How to complete this task:
All lines that hold the string "Young" should be copied. Find them in the listing below.

Given information:
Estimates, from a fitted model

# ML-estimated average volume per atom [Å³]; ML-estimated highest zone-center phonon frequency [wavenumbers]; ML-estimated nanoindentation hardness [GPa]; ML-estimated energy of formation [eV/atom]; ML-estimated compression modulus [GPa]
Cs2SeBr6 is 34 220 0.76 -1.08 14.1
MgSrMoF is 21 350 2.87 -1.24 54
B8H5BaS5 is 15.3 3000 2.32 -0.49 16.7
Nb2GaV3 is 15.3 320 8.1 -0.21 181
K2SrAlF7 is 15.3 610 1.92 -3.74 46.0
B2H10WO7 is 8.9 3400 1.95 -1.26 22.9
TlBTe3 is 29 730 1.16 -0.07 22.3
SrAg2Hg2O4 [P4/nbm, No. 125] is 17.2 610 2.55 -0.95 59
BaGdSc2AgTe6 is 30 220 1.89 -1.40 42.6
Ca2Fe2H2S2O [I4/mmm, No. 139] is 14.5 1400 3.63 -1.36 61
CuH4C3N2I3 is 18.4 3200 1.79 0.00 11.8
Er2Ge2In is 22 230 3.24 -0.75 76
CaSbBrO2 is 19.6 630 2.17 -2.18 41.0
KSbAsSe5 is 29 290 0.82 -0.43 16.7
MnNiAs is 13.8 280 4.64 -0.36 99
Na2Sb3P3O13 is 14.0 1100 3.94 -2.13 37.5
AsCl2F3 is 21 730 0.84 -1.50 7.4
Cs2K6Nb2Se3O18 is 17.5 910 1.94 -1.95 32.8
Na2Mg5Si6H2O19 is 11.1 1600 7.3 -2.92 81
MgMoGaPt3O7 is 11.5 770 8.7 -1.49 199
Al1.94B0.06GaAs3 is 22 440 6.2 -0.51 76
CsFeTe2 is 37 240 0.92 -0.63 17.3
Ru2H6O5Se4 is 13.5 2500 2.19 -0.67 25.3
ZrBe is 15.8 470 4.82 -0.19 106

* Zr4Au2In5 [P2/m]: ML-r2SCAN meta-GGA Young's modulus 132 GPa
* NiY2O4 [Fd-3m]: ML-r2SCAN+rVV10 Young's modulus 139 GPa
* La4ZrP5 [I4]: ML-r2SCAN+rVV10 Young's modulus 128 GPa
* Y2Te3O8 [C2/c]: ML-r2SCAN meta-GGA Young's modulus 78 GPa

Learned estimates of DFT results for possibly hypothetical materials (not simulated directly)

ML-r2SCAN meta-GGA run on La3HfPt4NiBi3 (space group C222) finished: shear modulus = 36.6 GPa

...

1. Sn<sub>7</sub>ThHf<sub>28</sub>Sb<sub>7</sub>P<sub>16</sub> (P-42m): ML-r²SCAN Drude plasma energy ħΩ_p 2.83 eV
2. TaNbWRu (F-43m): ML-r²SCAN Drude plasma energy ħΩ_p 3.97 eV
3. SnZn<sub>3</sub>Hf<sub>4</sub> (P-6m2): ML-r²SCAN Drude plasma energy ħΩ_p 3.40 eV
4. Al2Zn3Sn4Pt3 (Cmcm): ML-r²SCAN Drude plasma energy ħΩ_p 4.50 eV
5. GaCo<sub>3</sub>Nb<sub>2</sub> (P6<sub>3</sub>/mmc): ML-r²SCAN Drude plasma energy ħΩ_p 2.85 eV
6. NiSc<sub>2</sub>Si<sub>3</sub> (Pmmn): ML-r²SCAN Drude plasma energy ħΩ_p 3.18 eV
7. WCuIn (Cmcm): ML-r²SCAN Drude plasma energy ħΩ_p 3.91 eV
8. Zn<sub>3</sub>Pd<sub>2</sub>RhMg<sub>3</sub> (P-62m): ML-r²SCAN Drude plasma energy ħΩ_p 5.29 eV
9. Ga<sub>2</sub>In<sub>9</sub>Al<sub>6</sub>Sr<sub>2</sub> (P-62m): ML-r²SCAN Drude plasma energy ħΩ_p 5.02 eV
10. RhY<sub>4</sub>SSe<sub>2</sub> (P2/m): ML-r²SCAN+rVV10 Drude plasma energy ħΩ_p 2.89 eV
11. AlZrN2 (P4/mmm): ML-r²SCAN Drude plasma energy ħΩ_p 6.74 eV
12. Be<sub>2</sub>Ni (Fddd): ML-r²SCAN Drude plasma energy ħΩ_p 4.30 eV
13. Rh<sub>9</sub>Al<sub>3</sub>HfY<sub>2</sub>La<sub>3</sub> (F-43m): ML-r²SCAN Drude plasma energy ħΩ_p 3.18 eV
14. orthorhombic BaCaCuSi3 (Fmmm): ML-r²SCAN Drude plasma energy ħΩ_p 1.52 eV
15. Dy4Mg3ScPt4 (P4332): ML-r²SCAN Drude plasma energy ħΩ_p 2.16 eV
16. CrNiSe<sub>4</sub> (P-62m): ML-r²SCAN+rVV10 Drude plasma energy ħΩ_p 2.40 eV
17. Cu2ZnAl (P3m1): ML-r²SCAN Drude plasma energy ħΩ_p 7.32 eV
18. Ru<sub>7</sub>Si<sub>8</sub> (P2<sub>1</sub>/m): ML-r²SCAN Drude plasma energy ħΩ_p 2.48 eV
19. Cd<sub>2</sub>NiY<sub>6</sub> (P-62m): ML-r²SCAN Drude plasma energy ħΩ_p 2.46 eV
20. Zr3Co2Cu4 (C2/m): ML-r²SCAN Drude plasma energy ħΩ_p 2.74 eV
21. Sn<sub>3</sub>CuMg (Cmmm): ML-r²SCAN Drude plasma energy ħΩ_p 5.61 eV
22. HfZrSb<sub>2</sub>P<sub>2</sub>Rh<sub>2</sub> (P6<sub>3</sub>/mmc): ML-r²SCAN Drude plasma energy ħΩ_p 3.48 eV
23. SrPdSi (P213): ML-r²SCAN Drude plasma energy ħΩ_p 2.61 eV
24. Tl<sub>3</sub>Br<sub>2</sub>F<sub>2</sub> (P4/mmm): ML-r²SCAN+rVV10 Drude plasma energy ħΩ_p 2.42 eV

Task response:
* Zr4Au2In5 [P2/m]: ML-r2SCAN meta-GGA Young's modulus 132 GPa
* NiY2O4 [Fd-3m]: ML-r2SCAN+rVV10 Young's modulus 139 GPa
* La4ZrP5 [I4]: ML-r2SCAN+rVV10 Young's modulus 128 GPa
* Y2Te3O8 [C2/c]: ML-r2SCAN meta-GGA Young's modulus 78 GPa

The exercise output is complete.